* [What needs to be done] Provide again, from the entries below, every line from the one containing "by +1.8% between" through the one containing "single-atom μ_orb (magnitude)", exactly as written, and no other line.

[[ Recorded data open ]]

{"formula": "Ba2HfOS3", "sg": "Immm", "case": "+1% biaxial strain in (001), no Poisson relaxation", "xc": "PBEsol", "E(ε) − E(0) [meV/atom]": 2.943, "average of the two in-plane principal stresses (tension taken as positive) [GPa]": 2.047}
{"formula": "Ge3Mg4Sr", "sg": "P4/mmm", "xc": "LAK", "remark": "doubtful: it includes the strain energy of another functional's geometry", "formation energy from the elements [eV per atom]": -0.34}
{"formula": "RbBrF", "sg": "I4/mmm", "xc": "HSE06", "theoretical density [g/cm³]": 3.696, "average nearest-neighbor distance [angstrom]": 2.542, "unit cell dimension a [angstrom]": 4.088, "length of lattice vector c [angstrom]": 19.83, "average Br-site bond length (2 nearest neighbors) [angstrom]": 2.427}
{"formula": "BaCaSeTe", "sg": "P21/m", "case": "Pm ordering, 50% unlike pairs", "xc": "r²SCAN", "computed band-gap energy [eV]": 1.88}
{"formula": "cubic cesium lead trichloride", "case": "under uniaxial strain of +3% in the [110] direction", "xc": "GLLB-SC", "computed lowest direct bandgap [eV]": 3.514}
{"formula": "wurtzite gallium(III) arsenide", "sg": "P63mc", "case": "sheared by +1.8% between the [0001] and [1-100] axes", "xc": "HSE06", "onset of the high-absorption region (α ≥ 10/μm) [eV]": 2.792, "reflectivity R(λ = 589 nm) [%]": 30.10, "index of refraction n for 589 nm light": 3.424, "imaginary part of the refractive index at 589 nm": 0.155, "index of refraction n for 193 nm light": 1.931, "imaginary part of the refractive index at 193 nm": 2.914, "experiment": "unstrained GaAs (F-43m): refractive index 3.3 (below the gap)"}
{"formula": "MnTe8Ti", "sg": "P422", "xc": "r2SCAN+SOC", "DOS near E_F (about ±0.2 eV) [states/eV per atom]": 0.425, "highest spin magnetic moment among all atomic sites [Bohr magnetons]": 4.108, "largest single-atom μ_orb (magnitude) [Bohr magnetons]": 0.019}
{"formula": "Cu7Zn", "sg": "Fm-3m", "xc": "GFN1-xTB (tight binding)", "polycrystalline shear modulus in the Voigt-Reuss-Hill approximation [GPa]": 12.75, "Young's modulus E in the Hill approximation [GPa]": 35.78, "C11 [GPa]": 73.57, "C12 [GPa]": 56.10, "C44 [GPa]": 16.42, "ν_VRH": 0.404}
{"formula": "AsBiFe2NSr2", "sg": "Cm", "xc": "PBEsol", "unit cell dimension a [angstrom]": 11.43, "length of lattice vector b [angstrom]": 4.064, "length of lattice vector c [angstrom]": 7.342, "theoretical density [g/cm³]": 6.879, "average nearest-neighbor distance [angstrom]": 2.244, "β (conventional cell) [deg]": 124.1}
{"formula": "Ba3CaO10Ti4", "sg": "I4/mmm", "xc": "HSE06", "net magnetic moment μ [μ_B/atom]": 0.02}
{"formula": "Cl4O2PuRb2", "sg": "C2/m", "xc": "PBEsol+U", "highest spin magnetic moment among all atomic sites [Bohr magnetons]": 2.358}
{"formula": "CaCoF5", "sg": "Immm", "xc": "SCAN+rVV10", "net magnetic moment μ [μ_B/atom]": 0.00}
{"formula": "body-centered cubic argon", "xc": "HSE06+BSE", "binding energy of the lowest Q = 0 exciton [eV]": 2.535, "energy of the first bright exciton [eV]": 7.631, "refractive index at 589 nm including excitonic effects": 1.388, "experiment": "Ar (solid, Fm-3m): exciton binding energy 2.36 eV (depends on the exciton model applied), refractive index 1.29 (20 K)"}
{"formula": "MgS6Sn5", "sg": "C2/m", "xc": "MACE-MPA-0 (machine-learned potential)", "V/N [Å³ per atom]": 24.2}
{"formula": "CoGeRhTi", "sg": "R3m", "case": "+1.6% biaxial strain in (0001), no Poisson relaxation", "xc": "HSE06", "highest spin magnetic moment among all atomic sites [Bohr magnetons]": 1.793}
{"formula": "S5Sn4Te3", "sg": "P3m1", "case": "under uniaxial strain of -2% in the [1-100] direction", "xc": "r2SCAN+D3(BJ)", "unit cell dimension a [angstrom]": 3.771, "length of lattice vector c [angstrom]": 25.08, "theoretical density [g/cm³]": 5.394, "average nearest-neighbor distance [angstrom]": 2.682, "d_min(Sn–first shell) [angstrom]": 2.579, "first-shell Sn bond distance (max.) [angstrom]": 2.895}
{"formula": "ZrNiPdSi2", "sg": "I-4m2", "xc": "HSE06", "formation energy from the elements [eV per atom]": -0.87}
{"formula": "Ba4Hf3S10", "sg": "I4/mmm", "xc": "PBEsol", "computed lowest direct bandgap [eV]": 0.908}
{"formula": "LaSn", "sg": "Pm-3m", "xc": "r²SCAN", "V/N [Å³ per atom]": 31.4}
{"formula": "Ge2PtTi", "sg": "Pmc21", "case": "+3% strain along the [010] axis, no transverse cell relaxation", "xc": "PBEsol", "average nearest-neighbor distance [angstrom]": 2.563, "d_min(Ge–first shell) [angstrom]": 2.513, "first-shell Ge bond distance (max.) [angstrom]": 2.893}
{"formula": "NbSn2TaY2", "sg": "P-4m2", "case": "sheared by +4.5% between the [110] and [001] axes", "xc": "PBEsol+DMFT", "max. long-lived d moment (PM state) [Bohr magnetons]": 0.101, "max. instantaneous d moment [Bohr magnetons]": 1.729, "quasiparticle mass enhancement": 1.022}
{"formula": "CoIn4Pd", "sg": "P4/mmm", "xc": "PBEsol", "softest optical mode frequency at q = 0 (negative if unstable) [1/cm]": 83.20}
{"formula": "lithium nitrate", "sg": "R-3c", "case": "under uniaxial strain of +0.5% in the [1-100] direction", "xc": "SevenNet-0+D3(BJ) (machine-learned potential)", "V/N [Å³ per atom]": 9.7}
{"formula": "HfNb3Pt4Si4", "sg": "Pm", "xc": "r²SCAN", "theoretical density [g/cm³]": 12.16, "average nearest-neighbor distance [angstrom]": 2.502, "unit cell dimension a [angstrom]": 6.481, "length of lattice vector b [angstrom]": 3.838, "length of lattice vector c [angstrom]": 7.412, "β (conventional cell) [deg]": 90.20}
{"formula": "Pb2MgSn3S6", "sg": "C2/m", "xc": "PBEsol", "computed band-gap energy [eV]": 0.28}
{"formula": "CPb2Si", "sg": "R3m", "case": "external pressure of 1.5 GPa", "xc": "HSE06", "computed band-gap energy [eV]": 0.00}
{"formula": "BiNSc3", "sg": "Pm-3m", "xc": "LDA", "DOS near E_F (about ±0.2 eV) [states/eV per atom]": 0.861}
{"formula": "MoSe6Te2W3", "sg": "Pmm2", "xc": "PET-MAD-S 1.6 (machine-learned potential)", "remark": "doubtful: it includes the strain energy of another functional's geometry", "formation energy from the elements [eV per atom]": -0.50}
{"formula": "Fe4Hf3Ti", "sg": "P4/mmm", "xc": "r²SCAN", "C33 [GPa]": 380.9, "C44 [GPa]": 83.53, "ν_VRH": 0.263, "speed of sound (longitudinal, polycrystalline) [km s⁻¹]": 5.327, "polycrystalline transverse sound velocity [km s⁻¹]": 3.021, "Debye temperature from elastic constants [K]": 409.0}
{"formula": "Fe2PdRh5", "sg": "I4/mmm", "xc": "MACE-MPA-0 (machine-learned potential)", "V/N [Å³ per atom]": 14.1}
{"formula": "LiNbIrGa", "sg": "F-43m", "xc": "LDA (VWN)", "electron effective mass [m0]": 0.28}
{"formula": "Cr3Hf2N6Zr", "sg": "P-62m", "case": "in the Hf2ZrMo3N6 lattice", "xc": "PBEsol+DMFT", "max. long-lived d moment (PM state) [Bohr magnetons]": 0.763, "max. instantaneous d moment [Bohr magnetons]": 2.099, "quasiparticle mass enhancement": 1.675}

[[ Recorded data closed ]]
[[ Recorded data open ]]

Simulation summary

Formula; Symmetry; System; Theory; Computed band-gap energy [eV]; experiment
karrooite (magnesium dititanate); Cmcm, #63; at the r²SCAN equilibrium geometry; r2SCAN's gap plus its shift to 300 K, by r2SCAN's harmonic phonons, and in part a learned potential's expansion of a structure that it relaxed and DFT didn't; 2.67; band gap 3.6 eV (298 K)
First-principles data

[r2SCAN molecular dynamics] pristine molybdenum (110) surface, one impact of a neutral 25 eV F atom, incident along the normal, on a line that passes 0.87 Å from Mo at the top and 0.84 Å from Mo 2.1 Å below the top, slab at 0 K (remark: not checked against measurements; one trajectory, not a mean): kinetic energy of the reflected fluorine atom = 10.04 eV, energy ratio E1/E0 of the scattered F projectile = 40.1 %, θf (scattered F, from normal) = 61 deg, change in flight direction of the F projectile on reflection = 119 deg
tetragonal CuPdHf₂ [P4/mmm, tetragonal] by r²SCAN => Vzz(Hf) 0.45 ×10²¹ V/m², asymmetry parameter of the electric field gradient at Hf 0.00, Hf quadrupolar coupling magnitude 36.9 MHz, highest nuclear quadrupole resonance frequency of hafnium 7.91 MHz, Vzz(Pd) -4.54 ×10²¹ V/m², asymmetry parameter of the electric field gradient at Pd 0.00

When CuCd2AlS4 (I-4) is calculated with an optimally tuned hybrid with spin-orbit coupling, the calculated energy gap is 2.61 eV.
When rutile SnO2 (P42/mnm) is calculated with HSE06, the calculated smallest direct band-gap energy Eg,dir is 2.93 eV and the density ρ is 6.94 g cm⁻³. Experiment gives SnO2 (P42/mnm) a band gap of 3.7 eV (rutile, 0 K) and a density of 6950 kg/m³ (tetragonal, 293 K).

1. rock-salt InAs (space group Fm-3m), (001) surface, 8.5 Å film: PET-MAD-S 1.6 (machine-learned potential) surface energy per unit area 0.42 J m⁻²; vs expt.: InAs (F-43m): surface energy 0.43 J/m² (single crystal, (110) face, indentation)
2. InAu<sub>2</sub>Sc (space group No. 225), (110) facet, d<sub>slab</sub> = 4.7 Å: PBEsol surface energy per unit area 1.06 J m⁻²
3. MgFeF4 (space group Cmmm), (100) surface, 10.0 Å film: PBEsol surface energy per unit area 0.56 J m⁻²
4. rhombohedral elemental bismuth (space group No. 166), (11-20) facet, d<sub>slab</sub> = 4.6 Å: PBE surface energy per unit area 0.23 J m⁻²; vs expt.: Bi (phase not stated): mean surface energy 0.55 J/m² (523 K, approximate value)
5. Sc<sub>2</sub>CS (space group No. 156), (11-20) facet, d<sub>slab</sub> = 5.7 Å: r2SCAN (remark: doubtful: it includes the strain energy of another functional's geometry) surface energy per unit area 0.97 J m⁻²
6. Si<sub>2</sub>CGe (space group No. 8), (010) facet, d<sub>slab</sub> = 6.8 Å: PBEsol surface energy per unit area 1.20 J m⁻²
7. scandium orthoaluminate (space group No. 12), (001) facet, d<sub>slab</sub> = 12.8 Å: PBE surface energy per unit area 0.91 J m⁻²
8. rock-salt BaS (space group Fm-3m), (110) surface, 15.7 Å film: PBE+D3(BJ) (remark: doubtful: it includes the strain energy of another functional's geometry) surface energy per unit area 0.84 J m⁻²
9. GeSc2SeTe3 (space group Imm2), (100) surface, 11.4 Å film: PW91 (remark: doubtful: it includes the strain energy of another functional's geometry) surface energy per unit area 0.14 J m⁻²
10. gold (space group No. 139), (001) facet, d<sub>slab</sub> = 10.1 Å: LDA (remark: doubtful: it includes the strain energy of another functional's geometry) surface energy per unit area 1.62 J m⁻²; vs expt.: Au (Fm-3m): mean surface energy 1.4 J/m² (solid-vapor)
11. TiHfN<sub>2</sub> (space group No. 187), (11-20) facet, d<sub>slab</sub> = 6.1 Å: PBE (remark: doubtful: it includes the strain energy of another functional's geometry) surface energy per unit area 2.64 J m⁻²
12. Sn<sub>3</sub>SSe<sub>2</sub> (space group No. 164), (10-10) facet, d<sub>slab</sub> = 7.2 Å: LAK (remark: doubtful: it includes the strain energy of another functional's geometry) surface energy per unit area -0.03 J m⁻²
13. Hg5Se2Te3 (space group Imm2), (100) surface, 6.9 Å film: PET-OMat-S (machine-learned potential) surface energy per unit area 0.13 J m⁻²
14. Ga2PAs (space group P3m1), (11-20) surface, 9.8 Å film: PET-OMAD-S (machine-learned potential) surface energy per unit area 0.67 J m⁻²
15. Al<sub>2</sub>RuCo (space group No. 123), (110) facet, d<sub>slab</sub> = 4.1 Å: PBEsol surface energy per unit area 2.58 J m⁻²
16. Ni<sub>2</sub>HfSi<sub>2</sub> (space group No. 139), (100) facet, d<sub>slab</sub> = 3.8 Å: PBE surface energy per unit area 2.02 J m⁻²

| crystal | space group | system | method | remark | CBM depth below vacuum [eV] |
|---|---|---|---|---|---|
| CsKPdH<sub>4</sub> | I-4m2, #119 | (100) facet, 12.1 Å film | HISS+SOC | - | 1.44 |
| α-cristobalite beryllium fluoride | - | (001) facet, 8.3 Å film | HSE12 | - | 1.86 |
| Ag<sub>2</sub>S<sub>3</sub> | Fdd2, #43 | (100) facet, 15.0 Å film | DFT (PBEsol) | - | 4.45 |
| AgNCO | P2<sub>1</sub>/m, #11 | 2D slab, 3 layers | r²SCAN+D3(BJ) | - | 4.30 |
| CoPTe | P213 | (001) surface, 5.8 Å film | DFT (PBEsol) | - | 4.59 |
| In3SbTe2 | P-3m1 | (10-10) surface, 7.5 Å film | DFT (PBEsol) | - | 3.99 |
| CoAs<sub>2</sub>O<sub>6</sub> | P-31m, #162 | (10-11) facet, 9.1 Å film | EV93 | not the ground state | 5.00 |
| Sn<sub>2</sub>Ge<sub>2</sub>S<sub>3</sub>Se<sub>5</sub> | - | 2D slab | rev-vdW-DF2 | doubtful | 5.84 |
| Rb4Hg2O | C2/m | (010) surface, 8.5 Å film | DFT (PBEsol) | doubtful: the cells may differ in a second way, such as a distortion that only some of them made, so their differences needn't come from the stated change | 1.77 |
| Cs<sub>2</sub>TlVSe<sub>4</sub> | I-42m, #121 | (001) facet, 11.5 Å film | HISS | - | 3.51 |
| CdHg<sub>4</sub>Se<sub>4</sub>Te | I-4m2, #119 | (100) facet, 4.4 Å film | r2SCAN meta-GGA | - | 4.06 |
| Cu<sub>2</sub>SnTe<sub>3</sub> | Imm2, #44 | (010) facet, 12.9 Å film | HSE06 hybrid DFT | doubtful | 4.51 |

[[ Recorded data closed ]]

* [Reply to the task]
{"formula": "wurtzite gallium(III) arsenide", "sg": "P63mc", "case": "sheared by +1.8% between the [0001] and [1-100] axes", "xc": "HSE06", "onset of the high-absorption region (α ≥ 10/μm) [eV]": 2.792, "reflectivity R(λ = 589 nm) [%]": 30.10, "index of refraction n for 589 nm light": 3.424, "imaginary part of the refractive index at 589 nm": 0.155, "index of refraction n for 193 nm light": 1.931, "imaginary part of the refractive index at 193 nm": 2.914, "experiment": "unstrained GaAs (F-43m): refractive index 3.3 (below the gap)"}
{"formula": "MnTe8Ti", "sg": "P422", "xc": "r2SCAN+SOC", "DOS near E_F (about ±0.2 eV) [states/eV per atom]": 0.425, "highest spin magnetic moment among all atomic sites [Bohr magnetons]": 4.108, "largest single-atom μ_orb (magnitude) [Bohr magnetons]": 0.019}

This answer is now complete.